◆ Directions for this task: Go through the entries below, count every line with the string "band", and answer with only that number.

Data excerpts
=== Begin Enclosure ===

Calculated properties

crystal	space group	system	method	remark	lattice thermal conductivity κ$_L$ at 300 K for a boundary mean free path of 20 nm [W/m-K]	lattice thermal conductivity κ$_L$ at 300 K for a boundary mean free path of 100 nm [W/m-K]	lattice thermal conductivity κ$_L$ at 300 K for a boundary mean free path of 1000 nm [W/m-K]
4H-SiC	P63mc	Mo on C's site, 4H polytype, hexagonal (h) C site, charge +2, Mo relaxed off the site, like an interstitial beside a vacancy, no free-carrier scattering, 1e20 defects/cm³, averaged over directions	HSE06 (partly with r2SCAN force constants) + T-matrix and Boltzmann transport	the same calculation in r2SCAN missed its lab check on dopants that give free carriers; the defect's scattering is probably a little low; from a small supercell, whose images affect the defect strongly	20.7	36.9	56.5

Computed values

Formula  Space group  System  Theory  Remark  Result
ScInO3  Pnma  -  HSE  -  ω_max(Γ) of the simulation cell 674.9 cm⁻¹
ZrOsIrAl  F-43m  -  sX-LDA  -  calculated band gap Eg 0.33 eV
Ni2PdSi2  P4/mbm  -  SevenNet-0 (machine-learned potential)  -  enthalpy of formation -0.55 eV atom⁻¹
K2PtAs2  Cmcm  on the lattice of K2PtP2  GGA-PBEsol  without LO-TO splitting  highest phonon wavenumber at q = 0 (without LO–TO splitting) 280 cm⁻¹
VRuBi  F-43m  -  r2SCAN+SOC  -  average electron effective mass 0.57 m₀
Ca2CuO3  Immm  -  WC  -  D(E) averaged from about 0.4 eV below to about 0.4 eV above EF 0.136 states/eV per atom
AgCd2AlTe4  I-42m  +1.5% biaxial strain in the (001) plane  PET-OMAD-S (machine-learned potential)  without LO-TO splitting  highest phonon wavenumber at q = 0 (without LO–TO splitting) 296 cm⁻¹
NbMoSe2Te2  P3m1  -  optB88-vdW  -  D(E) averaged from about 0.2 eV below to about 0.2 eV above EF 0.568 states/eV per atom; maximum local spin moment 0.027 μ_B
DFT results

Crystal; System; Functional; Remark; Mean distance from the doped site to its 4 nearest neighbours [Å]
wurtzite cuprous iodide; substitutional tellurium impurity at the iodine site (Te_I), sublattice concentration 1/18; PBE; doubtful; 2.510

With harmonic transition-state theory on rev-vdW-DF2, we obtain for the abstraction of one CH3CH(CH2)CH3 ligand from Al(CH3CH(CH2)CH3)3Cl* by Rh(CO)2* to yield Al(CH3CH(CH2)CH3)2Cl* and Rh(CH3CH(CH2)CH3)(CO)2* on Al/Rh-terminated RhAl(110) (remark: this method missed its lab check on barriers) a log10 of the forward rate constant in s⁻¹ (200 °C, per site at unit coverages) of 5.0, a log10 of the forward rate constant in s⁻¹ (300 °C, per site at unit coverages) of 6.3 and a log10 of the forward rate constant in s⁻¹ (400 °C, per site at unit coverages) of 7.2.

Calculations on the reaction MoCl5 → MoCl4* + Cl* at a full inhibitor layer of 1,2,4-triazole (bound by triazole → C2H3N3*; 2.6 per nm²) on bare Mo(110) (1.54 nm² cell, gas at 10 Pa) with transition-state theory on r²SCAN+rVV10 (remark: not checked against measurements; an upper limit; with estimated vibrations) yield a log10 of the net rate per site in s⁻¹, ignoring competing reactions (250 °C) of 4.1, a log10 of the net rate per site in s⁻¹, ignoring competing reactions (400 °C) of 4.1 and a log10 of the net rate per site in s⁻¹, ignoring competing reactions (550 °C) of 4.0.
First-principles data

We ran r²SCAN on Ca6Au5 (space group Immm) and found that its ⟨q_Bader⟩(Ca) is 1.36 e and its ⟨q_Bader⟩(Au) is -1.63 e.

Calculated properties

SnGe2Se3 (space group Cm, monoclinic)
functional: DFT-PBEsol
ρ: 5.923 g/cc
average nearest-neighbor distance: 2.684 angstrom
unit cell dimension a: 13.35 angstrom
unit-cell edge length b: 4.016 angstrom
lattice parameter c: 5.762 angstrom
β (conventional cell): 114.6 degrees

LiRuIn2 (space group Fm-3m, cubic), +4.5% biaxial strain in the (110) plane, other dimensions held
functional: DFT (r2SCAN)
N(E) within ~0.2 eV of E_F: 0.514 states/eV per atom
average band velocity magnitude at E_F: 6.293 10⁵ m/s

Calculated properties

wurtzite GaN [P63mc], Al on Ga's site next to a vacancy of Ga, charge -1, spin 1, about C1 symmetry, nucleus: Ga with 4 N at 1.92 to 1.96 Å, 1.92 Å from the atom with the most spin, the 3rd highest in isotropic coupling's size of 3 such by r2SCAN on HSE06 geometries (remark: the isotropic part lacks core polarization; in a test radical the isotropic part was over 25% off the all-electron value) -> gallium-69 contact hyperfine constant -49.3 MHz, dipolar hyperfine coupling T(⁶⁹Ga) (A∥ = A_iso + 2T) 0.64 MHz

=== End Enclosure ===

◆ Task answer: 2